Task objective: Can you quote the lines below exactly, starting at the line with "We ran r2SCAN meta-GGA" and going through the last one?

Supplied information:

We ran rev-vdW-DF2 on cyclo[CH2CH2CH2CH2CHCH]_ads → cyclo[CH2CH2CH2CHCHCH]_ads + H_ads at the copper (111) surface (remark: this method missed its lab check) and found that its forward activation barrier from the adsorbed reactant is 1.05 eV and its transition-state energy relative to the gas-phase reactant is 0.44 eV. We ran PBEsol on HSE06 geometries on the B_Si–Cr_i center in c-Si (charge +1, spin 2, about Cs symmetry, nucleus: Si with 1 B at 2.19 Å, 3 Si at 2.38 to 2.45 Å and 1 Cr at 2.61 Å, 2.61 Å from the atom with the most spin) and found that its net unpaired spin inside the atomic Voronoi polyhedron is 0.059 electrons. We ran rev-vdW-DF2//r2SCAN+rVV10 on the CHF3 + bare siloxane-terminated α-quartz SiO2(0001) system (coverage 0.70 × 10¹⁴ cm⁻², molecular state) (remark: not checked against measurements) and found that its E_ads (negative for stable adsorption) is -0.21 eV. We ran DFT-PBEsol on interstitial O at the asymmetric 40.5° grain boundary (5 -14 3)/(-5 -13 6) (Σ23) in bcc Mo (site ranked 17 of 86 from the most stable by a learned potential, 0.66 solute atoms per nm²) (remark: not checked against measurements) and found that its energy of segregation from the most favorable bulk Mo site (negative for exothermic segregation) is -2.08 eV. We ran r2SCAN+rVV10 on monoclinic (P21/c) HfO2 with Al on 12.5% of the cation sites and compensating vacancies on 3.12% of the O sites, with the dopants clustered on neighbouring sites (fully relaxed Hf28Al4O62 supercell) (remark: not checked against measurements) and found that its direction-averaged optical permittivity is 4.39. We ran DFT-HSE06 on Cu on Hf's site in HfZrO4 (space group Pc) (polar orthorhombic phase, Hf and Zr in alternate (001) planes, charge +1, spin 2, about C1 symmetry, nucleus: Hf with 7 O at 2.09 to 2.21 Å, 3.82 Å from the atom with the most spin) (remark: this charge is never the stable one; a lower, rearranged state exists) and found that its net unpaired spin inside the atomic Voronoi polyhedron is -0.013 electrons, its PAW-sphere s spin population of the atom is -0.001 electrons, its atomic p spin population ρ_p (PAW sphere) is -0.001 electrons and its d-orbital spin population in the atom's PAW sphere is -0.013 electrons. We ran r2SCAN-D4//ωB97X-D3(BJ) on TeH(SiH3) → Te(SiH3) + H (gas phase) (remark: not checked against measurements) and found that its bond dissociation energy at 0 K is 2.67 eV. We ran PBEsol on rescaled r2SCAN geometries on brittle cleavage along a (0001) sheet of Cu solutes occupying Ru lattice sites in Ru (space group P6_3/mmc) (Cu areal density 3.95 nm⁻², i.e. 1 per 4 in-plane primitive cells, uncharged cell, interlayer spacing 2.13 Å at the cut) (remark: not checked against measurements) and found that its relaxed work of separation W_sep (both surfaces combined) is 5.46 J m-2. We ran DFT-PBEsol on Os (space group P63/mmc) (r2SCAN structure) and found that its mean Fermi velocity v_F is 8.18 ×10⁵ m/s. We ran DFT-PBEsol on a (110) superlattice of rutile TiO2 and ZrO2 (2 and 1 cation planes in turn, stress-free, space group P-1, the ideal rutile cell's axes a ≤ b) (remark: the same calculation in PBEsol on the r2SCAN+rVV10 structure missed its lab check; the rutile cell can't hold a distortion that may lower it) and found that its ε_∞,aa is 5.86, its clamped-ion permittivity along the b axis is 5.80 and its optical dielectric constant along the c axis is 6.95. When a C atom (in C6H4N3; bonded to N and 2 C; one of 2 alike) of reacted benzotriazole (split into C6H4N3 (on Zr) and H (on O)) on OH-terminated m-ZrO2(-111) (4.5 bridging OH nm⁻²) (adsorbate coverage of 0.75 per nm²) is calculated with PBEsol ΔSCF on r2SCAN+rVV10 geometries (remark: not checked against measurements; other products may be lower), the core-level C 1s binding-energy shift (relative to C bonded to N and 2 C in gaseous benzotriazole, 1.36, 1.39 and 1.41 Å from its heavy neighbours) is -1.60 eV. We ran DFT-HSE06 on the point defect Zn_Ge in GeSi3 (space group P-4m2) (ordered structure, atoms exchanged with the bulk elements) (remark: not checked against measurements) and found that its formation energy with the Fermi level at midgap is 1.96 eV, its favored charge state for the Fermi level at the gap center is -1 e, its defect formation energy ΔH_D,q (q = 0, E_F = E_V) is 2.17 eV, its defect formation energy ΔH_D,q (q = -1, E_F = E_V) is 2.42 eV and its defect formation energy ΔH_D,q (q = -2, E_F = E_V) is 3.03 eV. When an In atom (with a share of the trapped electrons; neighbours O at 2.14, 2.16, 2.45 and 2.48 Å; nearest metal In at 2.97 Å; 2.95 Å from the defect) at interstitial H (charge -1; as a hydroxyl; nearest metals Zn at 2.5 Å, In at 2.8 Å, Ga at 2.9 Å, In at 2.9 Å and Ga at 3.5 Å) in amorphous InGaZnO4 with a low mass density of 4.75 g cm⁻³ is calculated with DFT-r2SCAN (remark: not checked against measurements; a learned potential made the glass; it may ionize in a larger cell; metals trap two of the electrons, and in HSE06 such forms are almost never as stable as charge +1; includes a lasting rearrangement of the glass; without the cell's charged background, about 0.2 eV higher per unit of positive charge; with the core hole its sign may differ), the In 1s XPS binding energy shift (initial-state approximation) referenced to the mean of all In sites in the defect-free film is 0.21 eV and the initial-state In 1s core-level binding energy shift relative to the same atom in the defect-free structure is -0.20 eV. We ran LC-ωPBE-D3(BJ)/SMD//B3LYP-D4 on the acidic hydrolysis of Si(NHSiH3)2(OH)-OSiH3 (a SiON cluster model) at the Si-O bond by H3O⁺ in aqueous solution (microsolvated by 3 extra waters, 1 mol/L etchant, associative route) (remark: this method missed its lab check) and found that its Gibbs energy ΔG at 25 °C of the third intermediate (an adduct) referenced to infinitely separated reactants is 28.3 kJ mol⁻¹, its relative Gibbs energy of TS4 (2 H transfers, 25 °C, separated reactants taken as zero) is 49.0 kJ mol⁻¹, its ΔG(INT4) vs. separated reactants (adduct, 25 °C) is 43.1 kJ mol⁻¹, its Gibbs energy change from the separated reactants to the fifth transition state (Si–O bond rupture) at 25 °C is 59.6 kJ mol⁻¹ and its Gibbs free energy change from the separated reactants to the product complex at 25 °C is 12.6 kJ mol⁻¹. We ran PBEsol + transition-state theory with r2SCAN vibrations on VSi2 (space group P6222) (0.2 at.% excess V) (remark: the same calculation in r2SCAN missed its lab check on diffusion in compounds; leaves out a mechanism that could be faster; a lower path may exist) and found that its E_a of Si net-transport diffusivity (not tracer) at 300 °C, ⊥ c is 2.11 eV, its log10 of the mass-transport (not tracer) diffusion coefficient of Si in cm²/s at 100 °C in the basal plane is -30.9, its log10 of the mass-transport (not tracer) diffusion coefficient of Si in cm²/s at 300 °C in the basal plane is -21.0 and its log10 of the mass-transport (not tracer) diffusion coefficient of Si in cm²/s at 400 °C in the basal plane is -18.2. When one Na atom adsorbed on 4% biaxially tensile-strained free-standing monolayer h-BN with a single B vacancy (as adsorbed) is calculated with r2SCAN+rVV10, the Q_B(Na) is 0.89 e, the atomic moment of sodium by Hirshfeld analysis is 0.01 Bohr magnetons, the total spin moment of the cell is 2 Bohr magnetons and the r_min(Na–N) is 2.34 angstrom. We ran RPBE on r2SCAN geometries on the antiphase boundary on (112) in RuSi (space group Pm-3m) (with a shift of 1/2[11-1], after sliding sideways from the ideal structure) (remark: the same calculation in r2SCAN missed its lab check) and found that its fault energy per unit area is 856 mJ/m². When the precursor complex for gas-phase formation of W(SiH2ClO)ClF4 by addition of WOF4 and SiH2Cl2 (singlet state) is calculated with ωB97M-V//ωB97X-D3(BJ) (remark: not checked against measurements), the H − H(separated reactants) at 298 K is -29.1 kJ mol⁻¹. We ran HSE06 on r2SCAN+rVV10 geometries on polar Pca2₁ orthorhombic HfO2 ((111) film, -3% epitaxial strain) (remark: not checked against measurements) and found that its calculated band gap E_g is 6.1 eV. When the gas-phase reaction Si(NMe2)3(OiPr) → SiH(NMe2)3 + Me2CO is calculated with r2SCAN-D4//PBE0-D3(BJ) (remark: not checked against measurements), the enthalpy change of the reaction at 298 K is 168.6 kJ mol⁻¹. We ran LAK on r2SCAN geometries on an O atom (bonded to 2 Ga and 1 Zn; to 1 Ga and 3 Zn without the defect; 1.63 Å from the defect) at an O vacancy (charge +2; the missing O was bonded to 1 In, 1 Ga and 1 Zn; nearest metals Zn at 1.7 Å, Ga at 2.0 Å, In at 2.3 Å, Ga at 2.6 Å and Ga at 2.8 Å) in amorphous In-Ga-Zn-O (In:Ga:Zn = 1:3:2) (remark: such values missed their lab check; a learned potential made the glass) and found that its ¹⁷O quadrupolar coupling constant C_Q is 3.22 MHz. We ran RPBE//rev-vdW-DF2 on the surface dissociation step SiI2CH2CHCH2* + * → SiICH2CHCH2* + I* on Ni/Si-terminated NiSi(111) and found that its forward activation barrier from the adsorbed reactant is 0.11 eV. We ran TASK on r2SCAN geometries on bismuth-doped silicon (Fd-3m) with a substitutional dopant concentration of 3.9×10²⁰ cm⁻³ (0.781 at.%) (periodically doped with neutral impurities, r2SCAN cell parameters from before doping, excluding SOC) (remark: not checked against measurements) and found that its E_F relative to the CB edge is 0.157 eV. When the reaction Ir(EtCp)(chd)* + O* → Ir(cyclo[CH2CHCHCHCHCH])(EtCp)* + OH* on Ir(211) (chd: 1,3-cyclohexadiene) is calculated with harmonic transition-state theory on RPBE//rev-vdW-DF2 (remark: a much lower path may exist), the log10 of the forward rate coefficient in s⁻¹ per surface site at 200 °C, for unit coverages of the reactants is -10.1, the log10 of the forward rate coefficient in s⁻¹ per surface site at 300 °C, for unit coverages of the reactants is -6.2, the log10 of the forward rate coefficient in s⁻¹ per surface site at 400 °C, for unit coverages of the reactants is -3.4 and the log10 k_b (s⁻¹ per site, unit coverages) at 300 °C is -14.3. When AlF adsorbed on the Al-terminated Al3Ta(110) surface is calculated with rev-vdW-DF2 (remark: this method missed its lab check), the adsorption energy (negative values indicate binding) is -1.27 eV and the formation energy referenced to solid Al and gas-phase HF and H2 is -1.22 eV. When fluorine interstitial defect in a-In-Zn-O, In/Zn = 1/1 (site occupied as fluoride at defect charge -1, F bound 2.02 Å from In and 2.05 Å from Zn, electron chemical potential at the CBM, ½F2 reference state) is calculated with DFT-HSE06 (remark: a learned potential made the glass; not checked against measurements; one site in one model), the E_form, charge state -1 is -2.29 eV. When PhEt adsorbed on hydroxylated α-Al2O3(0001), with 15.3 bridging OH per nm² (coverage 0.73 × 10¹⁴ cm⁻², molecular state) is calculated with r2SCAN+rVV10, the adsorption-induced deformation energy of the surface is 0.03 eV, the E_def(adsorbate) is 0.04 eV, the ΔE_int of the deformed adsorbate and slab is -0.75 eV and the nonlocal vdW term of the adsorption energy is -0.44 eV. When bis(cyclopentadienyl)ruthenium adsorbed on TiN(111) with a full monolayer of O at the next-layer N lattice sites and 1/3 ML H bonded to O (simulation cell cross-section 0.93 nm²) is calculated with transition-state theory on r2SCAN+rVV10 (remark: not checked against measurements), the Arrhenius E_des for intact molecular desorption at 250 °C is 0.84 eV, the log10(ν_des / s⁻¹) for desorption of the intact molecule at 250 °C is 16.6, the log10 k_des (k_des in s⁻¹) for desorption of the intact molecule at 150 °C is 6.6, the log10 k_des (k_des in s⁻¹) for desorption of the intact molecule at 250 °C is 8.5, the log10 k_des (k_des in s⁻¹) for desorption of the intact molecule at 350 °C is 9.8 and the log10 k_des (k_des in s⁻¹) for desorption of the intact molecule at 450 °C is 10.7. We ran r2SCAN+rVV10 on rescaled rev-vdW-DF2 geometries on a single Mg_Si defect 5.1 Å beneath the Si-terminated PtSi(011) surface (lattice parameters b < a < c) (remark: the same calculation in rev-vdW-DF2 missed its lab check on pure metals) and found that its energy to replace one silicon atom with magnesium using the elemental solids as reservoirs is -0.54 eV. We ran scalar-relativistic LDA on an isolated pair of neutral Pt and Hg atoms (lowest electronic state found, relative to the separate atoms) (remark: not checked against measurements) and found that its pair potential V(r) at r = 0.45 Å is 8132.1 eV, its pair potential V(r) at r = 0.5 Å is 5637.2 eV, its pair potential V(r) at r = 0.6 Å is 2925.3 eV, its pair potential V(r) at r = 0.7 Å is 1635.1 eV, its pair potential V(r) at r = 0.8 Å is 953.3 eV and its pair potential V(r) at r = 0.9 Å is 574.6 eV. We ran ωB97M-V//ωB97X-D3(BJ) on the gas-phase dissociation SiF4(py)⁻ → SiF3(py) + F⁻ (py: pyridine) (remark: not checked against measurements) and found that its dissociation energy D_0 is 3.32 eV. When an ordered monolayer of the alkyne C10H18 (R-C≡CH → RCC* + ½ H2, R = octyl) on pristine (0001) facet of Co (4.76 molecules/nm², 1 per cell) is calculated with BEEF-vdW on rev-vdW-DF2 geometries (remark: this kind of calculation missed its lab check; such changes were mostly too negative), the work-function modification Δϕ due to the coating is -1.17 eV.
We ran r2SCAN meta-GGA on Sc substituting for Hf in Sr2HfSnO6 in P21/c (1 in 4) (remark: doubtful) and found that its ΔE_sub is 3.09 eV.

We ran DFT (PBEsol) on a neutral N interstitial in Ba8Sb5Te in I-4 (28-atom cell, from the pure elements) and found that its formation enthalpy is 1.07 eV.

Answer space:
We ran r2SCAN meta-GGA on Sc substituting for Hf in Sr2HfSnO6 in P21/c (1 in 4) (remark: doubtful) and found that its ΔE_sub is 3.09 eV.

We ran DFT (PBEsol) on a neutral N interstitial in Ba8Sb5Te in I-4 (28-atom cell, from the pure elements) and found that its formation enthalpy is 1.07 eV.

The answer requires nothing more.